Reproduce exactly the lines from the line containing "As 0.784 5.092 16.906" through the end of the records below, including both ends, and nothing else.

*DATA EXTRACT*
◆ ◆ ◆ ◆

Relaxed point defects in Sr3Si2As4 (C2/c)

Each is one defect in a periodic cell, named by the atoms that it adds and removes. Nearby atoms may have rearranged, and its site needn't be the most stable one. Unless it was free, the lattice is the bulk crystal's, which may come from another functional.

Si in place of one As atom (As47Si25Sr36, charge -1), relaxed in r2SCAN+rVV10:
108
Lattice="-3.317 8.4112 12.4404 -3.317 -8.4112 12.4404 13.7961 8.4112 -0.0052" pbc="T T T"
As 6.074 3.322 1.362
As 10.446 7.297 1.57
Si 9.224 5.407 2.148
Si 0.615 3.005 3.981
As 8.678 5.101 4.476
Sr 1.619 -1.091 4.667
As -0.624 1.11 4.676
As 3.869 1.114 4.697
Sr 6.211 3.133 4.669
Sr 6.217 7.301 4.667
Sr 10.828 7.443 4.675
As 3.759 5.093 4.873
Si 2.602 3.005 5.243
Si -1.378 -3.01 7.2
Si 3.228 5.391 7.196
As 2.107 3.313 7.603
As 11.305 3.312 7.587
Sr -0.356 5.279 7.747
As 1.889 -1.118 7.792
Sr 4.241 0.984 7.782
Sr -0.354 1.111 7.782
Sr 8.849 5.279 7.794
As 2.007 7.289 7.769
As 6.485 7.293 7.789
As 11.198 7.293 7.777
Sr 8.845 9.388 7.774
As 6.387 3.315 7.98
As 10.977 11.726 7.974
Si 0.663 -3.009 8.367
Si 5.261 5.401 8.371
Si 5.851 3.015 10.31
Si 10.446 11.425 10.302
As 0.132 -3.312 10.689
As 4.724 5.102 10.7
As 9.325 13.514 10.694
Sr -2.333 -1.111 10.901
Sr 6.862 -1.099 10.891
Sr 2.264 -0.973 10.891
As -0.092 1.12 10.899
As 4.622 1.124 10.884
As 9.088 1.119 10.893
Sr 2.261 3.137 10.883
Sr 2.265 7.305 10.889
Sr -2.33 7.446 10.892
Sr 6.866 7.432 10.892
As 4.509 9.532 10.899
As 9.22 9.534 10.874
Sr 6.866 11.547 10.895
Sr -2.326 -5.284 10.953
As -0.196 5.103 11.083
As 9 5.107 11.084
Si -1.31 3.013 11.476
Si 7.886 3.022 11.486
Si 3.286 11.425 11.477
Si 3.872 -3.006 13.415
Si -0.731 5.402 13.414
Si 8.495 5.422 13.437
As -1.85 3.316 13.804
As 7.334 3.332 13.804
Sr 0.268 -3.129 14.005
As -2.075 -1.09 14.013
As 2.655 -1.109 13.987
Sr 0.278 0.974 13.998
Sr 9.499 1.001 14.009
Sr 4.895 1.118 14.004
Sr 4.885 5.29 13.998
As -1.951 7.29 13.989
As 2.524 7.3 14.007
As 7.228 7.312 13.979
Sr 4.881 9.392 14.003
Sr 9.484 9.518 13.999
Sr 0.263 9.555 14.002
Sr 9.486 13.691 14.002
Si -2.148 -5.116 14.165
As 2.428 3.315 14.194
As 7.023 11.728 14.199
Si -3.228 -3.08 14.566
Si 1.309 5.404 14.581
Si 1.889 3.013 16.521
Si 6.48 11.425 16.526
As -3.835 -3.315 16.913
As 0.768 5.101 16.911
Sr -1.705 -0.993 17.101
As -4.054 1.124 17.124
As 0.667 1.121 17.101
As 5.141 1.116 17.122
Sr -1.691 3.133 17.107
Sr 7.52 3.134 17.098
Sr 7.521 7.291 17.098
Sr 2.9 7.441 17.104
As 5.263 9.529 17.102
As -4.154 5.098 17.312
As 5.044 5.1 17.307
Si 3.927 3.013 17.694
Si 8.518 11.425 17.697
Si 4.508 5.402 19.633
As 3.385 3.314 20.024
Sr -3.67 0.973 20.219
Sr 0.923 1.103 20.218
Sr 0.928 5.282 20.217
As 3.286 7.295 20.207
As 7.762 7.298 20.227
Sr 5.53 9.52 20.218
As -1.531 3.315 20.412
Si 6.546 5.404 20.805
Si -2.069 3.008 22.742
As -3.272 1.104 23.3
As 1.09 5.103 23.524

One Sr vacancy (As48Si24Sr35, charge -2), relaxed in r2SCAN+rVV10:
107
Lattice="-3.317 8.4112 12.4404 -3.317 -8.4112 12.4404 13.7961 8.4112 -0.0052" pbc="T T T"
As 6.03 3.289 1.352
As 10.414 7.278 1.545
Si 9.216 5.406 2.118
Si 0.596 2.974 4.044
As 8.698 5.101 4.469
Sr 1.615 -1.075 4.649
Sr 10.89 7.479 4.582
As -0.573 1.112 4.701
As 3.886 1.124 4.69
Sr 6.237 3.139 4.666
Sr 6.244 7.297 4.653
As 3.781 5.105 4.861
Si 2.627 3.016 5.233
Si -1.367 -3.015 7.182
Si 3.234 5.399 7.186
As 2.108 3.318 7.576
As 11.312 3.312 7.584
As 11.209 7.293 7.735
As 1.897 -1.13 7.794
Sr 4.249 0.984 7.773
Sr -0.349 1.11 7.774
Sr -0.359 5.274 7.775
Sr 8.859 5.273 7.769
As 2.007 7.296 7.76
As 6.493 7.293 7.784
Sr 8.863 9.382 7.756
As 6.391 3.317 7.968
As 10.983 11.722 7.956
Si 0.665 -3.019 8.364
Si 5.266 5.398 8.36
Si 5.873 3.016 10.312
Si 10.453 11.425 10.288
As 0.099 -3.326 10.686
As 4.721 5.106 10.685
As 9.321 13.506 10.687
As 9.073 1.11 10.846
Sr -2.345 -1.125 10.88
Sr 6.884 -1.076 10.895
Sr 2.266 -0.985 10.892
As -0.091 1.112 10.901
As 4.614 1.125 10.857
Sr 2.264 3.139 10.88
Sr 2.255 7.297 10.891
Sr 6.875 7.429 10.885
As 4.503 9.527 10.894
As 9.225 9.53 10.859
Sr 6.868 11.548 10.9
Sr -2.393 -5.327 11.019
Sr -2.388 7.479 10.963
As -0.197 5.1 11.076
As 8.998 5.093 11.075
Si -1.309 3.014 11.477
Si 7.904 2.973 11.501
Si 3.273 11.42 11.468
Si 3.853 -3.038 13.417
Si -0.715 5.408 13.427
Si 8.458 5.392 13.413
As -1.857 3.315 13.799
As 7.357 3.32 13.792
Sr 0.269 -3.134 14.003
As -2.071 -1.094 14.003
As 2.649 -1.122 13.977
Sr 0.291 0.977 13.993
Sr 4.952 1.107 13.974
Sr 4.914 5.279 13.982
As -1.914 7.28 13.998
As 2.536 7.288 14.007
As 7.255 7.319 13.98
Sr 4.89 9.388 13.993
Sr 0.233 9.518 14.013
Sr 9.491 9.548 13.991
Sr 9.49 13.801 13.99
As -2.176 -5.092 14.194
As 2.469 3.289 14.193
As 7.041 11.724 14.187
Si -3.275 -3.02 14.572
Si 1.331 5.374 14.569
Si 1.911 3.01 16.517
Si 6.493 11.426 16.509
As -3.814 -3.316 16.91
As 0.784 5.092 16.906
Sr 7.576 3.084 16.967
Sr -1.689 -0.982 17.1
As -4.042 1.117 17.128
As 0.681 1.118 17.093
As 5.159 1.108 17.109
Sr -1.684 3.137 17.087
Sr 7.527 7.286 17.104
Sr 2.92 7.427 17.093
As 5.275 9.525 17.087
As -4.136 5.093 17.298
As 5.085 5.083 17.3
Si 3.951 3.005 17.685
Si 8.527 11.424 17.692
Si 4.518 5.394 19.622
As 3.396 3.304 20.017
Sr -3.682 0.971 20.23
Sr 0.934 1.101 20.214
Sr 0.933 5.265 20.212
As 3.285 7.283 20.19
As 7.77 7.292 20.243
Sr 5.533 9.521 20.213
As -1.53 3.302 20.409
Si 6.551 5.395 20.804
Si -2.085 3.006 22.74
As -3.292 1.11 23.318
As 1.084 5.09 23.52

◆ ◆ ◆ ◆

*RESPONSE BELOW*
As 0.784 5.092 16.906
Sr 7.576 3.084 16.967
Sr -1.689 -0.982 17.1
As -4.042 1.117 17.128
As 0.681 1.118 17.093
As 5.159 1.108 17.109
Sr -1.684 3.137 17.087
Sr 7.527 7.286 17.104
Sr 2.92 7.427 17.093
As 5.275 9.525 17.087
As -4.136 5.093 17.298
As 5.085 5.083 17.3
Si 3.951 3.005 17.685
Si 8.527 11.424 17.692
Si 4.518 5.394 19.622
As 3.396 3.304 20.017
Sr -3.682 0.971 20.23
Sr 0.934 1.101 20.214
Sr 0.933 5.265 20.212
As 3.285 7.283 20.19
As 7.77 7.292 20.243
Sr 5.533 9.521 20.213
As -1.53 3.302 20.409
Si 6.551 5.395 20.804
Si -2.085 3.006 22.74
As -3.292 1.11 23.318
As 1.084 5.09 23.52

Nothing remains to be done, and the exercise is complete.